* _AIM OF THE TASK_: Read through the listing and copy every line that contains the word "little".

* _DATA LISTING_:
{"formula": "a-InGaZnO₄ cooled at a rate of 270 × 10¹² K/s", "case": "O atom (bonded to 1 In and 3 Zn at 1.93 to 2.34 Å), defect-free, melt-quenched sample 6", "xc": "r²SCAN", "remark": "such values missed their lab check; a learned potential made the glass", "quadrupole coupling C_Q of ¹⁷O [MHz]": 2.70, "field-gradient asymmetry η": 0.36}
{"formula": "amorphous In-Ga-Zn oxide (In:Ga:Zn = 5:1:6)", "case": "O atom (bonded to 1 In and 2 Zn; 2.84 Å from the defect) at an O vacancy holding one H (charge -1; as H on metal; the missing O was bonded to 1 In and 3 Zn; nearest metals Zn at 1.6 Å, Zn at 1.8 Å, In at 2.0 Å, Zn at 2.2 Å and Zn at 3.1 Å)", "xc": "r²SCAN", "remark": "such values missed their lab check; a learned potential made the glass; it may ionize in a larger cell; metals trap two of the electrons, and in HSE06 such forms are almost never as stable as charge +1", "quadrupole coupling C_Q of ¹⁷O [MHz]": -3.37, "field-gradient asymmetry η": 0.83}
{"formula": "amorphous In-Ga-Zn oxide (In:Ga:Zn = 4:2:3)", "case": "O atom (bonded to 2 In and 2 Zn at 1.97 to 2.17 Å), defect-free, quenched sample 2", "xc": "r²SCAN", "remark": "such values missed their lab check; a learned potential made the glass; the sign means little, as η is near 1", "quadrupole coupling C_Q of ¹⁷O [MHz]": 2.09, "field-gradient asymmetry η": 0.91}
{"formula": "amorphous indium gallium zinc oxide with an atomic ratio of In:Ga:Zn = 3:1:1", "case": "O atom (bonded to 3 In and 1 Zn at 1.99 to 2.33 Å), defect-free, melt-quenched sample 3", "xc": "r²SCAN with semicore states", "remark": "such values missed their lab check; a learned potential made the glass", "quadrupole coupling C_Q of ¹⁷O [MHz]": -3.01}
{"formula": "amorphous In-Zn oxide (In:Zn = 1:1)", "case": "O atom (bonded to 2 In and 2 Zn at 2.04 to 2.10 Å), defect-free, quenched sample 4", "xc": "r²SCAN", "remark": "such values missed their lab check; a learned potential made the glass; the sign means little, as η is near 1", "quadrupole coupling C_Q of ¹⁷O [MHz]": 2.99, "field-gradient asymmetry η": 0.92}
{"formula": "amorphous indium gallium zinc oxide with an atomic ratio of In:Ga:Zn = 3:1:2", "case": "O atom (bonded to 1 In, 1 Ga and 1 Zn; 3.78 Å from the defect) at interstitial H (charge +1; as a hydroxyl; nearest metals Ga at 2.7 Å, In at 2.8 Å, In at 2.8 Å, In at 2.8 Å and Zn at 2.9 Å)", "xc": "LAK on r²SCAN geometries", "remark": "such values missed their lab check; a learned potential made the glass; includes a lasting rearrangement of the glass", "quadrupole coupling C_Q of ¹⁷O [MHz]": 5.41}
{"formula": "amorphous In-Ga-Zn oxide (In:Ga:Zn = 2:1:1)", "case": "O atom (bonded to 2 In, 1 Ga and 1 Zn; 2.78 Å from the defect) at an O vacancy holding one H (charge -1; as H on metal; the missing O was bonded to 1 In, 1 Ga and 1 Zn; nearest metals In at 2.2 Å, In at 2.6 Å, Ga at 3.3 Å, Zn at 3.6 Å and Ga at 3.8 Å)", "xc": "HSE06 on r²SCAN geometries", "remark": "such values missed their lab check; a learned potential made the glass; it may ionize in a larger cell; metals trap two of the electrons, and in HSE06 such forms are almost never as stable as charge +1; includes a lasting rearrangement of the glass", "quadrupole coupling C_Q of ¹⁷O [MHz]": 3.45}
{"formula": "amorphous gallium-zinc oxide (2:1 Ga:Zn)", "case": "O atom (bonded to 1 Ga and 2 Zn; 3.73 Å from the defect) at interstitial H (charge +1; as a hydroxyl; nearest metals Zn at 2.3 Å, Ga at 2.4 Å, Zn at 2.6 Å, Zn at 2.8 Å and Ga at 3.1 Å)", "xc": "LAK on r²SCAN geometries", "remark": "such values missed their lab check; a learned potential made the glass", "quadrupole coupling C_Q of ¹⁷O [MHz]": 4.69}
{"formula": "amorphous indium gallium zinc oxide with an atomic ratio of In:Ga:Zn = 4:1:1", "case": "O atom (bonded to 4 In; 3.70 Å from the defect) at interstitial H (charge +1; as a hydroxyl; nearest metals Zn at 2.4 Å, In at 2.5 Å, In at 2.6 Å, In at 2.7 Å and In at 2.7 Å)", "xc": "LAK on r²SCAN geometries", "remark": "such values missed their lab check; a learned potential made the glass", "quadrupole coupling C_Q of ¹⁷O [MHz]": 1.83}
{"formula": "amorphous indium gallium zinc oxide with an atomic ratio of In:Ga:Zn = 1:1:2", "case": "O atom (bonded to 1 In, 1 Ga and 1 Zn; 2.49 Å from the defect) at an O vacancy holding one H (charge +1; as H on metal; the missing O was bonded to 1 In, 1 Ga and 1 Zn; nearest metals Ga at 1.6 Å, In at 2.1 Å, Zn at 2.4 Å, Zn at 3.2 Å and Zn at 3.3 Å)", "xc": "LAK on r²SCAN geometries", "remark": "such values missed their lab check; a learned potential made the glass", "quadrupole coupling C_Q of ¹⁷O [MHz]": 5.13}
{"formula": "amorphous In-Ga-Zn oxide (In:Ga:Zn = 2:1:2)", "case": "O atom (bonded to 1 In and 2 Ga; to 2 In and 2 Ga without the defect; 1.99 Å from the defect) at an O vacancy holding one H (charge +1; as H on metal; the missing O was bonded to 1 In and 2 Ga; nearest metals Ga at 2.1 Å, Ga at 2.4 Å, In at 2.7 Å, Zn at 3.2 Å and Zn at 3.2 Å)", "xc": "LAK on r²SCAN geometries", "remark": "such values missed their lab check; a learned potential made the glass", "quadrupole coupling C_Q of ¹⁷O [MHz]": 3.72}
{"formula": "amorphous indium-zinc oxide (1:2 In:Zn)", "case": "O atom (bonded to 1 In and 3 Zn at 1.89 to 2.17 Å), defect-free, melt-quenched sample 2", "xc": "LAK on r²SCAN geometries", "remark": "such values missed their lab check; a learned potential made the glass", "quadrupole coupling C_Q of ¹⁷O [MHz]": -3.42}
{"formula": "amorphous indium gallium zinc oxide with an atomic ratio of In:Ga:Zn = 3:2:1", "case": "O atom (bonded to 3 In and 1 Ga; 3.95 Å from the defect) at interstitial H (charge -1; as a hydroxyl; nearest metals Ga at 2.4 Å, Zn at 2.6 Å, In at 2.7 Å, Ga at 2.8 Å and In at 2.9 Å)", "xc": "r²SCAN", "remark": "such values missed their lab check; a learned potential made the glass; it may ionize in a larger cell; metals trap two of the electrons, and in HSE06 such forms are almost never as stable as charge +1", "quadrupole coupling C_Q of ¹⁷O [MHz]": 2.46, "field-gradient asymmetry η": 0.80}
{"formula": "amorphous indium gallium zinc oxide with an atomic ratio of In:Ga:Zn = 2:2:1", "case": "O atom (bonded to 1 In, 1 Ga and 2 Zn at 1.96 to 2.26 Å), defect-free, melt-quenched sample 4", "xc": "r²SCAN with semicore states", "remark": "such values missed their lab check; a learned potential made the glass", "quadrupole coupling C_Q of ¹⁷O [MHz]": 1.45}
{"formula": "a-Ga₂O₃", "case": "O atom (bonded to 2 Ga at 1.78 Å), defect-free, melt-quenched sample 2", "xc": "HSE06 on r²SCAN geometries", "remark": "such values missed their lab check; a learned potential made the glass", "quadrupole coupling C_Q of ¹⁷O [MHz]": 5.02}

* _RESPONSE AREA_:
{"formula": "amorphous In-Ga-Zn oxide (In:Ga:Zn = 4:2:3)", "case": "O atom (bonded to 2 In and 2 Zn at 1.97 to 2.17 Å), defect-free, quenched sample 2", "xc": "r²SCAN", "remark": "such values missed their lab check; a learned potential made the glass; the sign means little, as η is near 1", "quadrupole coupling C_Q of ¹⁷O [MHz]": 2.09, "field-gradient asymmetry η": 0.91}
{"formula": "amorphous In-Zn oxide (In:Zn = 1:1)", "case": "O atom (bonded to 2 In and 2 Zn at 2.04 to 2.10 Å), defect-free, quenched sample 4", "xc": "r²SCAN", "remark": "such values missed their lab check; a learned potential made the glass; the sign means little, as η is near 1", "quadrupole coupling C_Q of ¹⁷O [MHz]": 2.99, "field-gradient asymmetry η": 0.92}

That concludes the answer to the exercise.